## [Directions]
Go through the entries below and print, exactly, the lines starting at the one with "Computed values" and ending at the one with "- RuCo₂NiSi₈ (space", keeping both ends and no others.

## [Dataset entries]
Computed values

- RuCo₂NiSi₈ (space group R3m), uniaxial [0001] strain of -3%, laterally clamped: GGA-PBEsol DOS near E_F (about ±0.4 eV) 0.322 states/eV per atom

...

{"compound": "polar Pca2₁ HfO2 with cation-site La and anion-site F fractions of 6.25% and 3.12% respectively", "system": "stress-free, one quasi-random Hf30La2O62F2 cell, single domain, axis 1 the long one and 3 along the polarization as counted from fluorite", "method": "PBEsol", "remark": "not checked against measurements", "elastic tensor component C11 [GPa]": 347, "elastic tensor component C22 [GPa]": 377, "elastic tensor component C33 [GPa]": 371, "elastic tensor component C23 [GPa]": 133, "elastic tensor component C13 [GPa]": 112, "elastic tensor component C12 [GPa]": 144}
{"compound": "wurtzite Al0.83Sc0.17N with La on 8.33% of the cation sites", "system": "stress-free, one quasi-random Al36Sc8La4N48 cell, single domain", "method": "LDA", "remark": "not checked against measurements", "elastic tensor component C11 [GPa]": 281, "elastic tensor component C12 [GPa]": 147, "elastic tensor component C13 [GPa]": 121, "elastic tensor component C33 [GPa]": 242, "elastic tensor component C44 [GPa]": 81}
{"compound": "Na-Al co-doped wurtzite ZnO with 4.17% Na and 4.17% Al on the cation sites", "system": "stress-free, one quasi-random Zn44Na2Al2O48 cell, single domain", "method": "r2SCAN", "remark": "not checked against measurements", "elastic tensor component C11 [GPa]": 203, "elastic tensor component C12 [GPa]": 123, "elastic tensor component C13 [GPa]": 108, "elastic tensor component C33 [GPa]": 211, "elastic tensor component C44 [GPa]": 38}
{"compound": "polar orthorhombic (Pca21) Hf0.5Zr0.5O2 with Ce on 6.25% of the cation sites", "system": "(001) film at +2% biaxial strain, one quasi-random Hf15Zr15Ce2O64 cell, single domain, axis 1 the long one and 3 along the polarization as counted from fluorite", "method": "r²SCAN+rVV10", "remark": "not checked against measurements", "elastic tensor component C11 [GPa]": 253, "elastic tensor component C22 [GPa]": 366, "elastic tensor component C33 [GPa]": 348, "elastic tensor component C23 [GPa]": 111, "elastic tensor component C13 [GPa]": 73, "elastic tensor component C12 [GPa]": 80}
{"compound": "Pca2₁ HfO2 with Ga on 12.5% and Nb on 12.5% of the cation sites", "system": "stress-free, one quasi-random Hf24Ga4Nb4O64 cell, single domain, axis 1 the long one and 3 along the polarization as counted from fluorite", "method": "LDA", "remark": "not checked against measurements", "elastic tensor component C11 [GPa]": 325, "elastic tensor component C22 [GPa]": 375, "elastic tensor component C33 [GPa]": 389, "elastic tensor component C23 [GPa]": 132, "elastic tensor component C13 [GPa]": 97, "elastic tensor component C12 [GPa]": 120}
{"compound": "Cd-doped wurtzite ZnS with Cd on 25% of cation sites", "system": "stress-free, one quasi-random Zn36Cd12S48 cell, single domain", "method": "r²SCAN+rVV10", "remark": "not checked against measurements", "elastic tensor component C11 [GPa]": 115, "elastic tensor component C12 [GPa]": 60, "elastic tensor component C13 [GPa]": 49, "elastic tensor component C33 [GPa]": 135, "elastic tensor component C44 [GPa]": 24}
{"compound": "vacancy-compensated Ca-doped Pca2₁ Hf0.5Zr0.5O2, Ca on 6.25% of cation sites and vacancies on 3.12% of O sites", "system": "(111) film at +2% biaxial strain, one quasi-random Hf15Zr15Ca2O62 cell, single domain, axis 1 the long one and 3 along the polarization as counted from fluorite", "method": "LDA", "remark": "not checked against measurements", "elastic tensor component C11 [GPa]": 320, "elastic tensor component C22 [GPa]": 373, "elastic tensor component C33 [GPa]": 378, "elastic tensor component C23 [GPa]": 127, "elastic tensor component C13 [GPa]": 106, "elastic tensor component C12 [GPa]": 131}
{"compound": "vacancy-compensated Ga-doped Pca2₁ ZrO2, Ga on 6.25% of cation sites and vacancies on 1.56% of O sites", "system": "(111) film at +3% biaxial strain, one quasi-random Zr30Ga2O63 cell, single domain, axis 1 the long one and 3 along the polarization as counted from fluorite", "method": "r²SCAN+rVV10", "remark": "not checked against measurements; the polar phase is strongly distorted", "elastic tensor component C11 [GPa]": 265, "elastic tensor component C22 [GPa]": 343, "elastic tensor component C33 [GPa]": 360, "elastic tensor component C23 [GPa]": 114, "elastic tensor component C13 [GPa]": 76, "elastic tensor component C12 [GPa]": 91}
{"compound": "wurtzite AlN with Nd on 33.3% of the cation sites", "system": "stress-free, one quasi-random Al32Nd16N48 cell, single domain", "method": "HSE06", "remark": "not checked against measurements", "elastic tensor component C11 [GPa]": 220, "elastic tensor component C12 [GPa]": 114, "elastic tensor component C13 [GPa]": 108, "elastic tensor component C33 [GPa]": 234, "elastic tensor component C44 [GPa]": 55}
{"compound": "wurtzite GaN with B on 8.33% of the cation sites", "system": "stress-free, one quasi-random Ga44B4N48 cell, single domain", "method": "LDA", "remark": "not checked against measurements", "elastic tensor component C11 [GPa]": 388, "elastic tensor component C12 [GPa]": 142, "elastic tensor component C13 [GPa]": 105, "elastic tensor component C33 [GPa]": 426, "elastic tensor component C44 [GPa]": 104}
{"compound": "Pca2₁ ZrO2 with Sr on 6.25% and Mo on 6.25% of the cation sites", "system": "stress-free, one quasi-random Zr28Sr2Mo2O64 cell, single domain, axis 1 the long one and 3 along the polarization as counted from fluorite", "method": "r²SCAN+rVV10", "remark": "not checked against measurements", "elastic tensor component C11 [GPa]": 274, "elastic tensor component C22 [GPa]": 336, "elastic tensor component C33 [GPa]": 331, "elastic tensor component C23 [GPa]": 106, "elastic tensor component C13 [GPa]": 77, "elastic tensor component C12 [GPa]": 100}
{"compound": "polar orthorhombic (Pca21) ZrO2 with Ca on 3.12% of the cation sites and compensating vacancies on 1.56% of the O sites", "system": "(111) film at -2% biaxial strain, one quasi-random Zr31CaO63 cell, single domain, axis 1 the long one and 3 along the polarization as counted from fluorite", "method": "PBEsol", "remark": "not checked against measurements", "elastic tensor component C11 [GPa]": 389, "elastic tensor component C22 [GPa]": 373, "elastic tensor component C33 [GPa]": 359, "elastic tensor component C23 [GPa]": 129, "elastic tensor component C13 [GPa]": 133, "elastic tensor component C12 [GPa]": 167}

## [Exercise result]
Computed values

- RuCo₂NiSi₈ (space group R3m), uniaxial [0001] strain of -3%, laterally clamped: GGA-PBEsol DOS near E_F (about ±0.4 eV) 0.322 states/eV per atom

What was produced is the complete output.